How to complete this task -> The answer must be one number: how many lines in the records below contain the string "orthorhombic".

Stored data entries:
Properties predicted by machine learning

We ran ML-r2SCAN+U+rVV10 on triclinic InGeClF6 in P1 and found that its bulk over shear modulus is 1.59.

We ran ML-r2SCAN on Ac3CuFeSe7 in P63 and found that its bulk over shear modulus is 2.31.

When TbFe4Y4 in P42/nmc is calculated with ML-r2SCAN, the bulk over shear modulus is 2.44.

When Pd2Au2Sn in Imma is calculated with ML-r2SCAN, the bulk over shear modulus is 5.58.

When tetragonal Co10Sb3P2 in I-42d is calculated with ML-r2SCAN, the bulk over shear modulus is 2.09.

When Ca2OGe in Amm2 is calculated with ML-r2SCAN, the bulk over shear modulus is 1.61.

When tetragonal Li3Zn6Ge2Pd16Pt5 in P4/mmm is calculated with ML-r2SCAN, the bulk over shear modulus is 3.24.

We ran ML-r2SCAN on orthorhombic YNi2Zn in Pmma and found that its bulk over shear modulus is 2.23.

When orthorhombic Zn5Rh3 in Cmmm is calculated with ML-r2SCAN, the bulk over shear modulus is 2.65.

When PtNb3O6 in P63/mcm is calculated with ML-r2SCAN, the bulk over shear modulus is 2.80.

When YPdSn4Ga2 in P4/mmm is calculated with ML-r2SCAN, the bulk over shear modulus is 3.98.

We ran ML-r2SCAN on tetragonal Hf15ZnCu2Si12 in I4/mmm and found that its bulk over shear modulus is 1.63.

Solved problem -> 2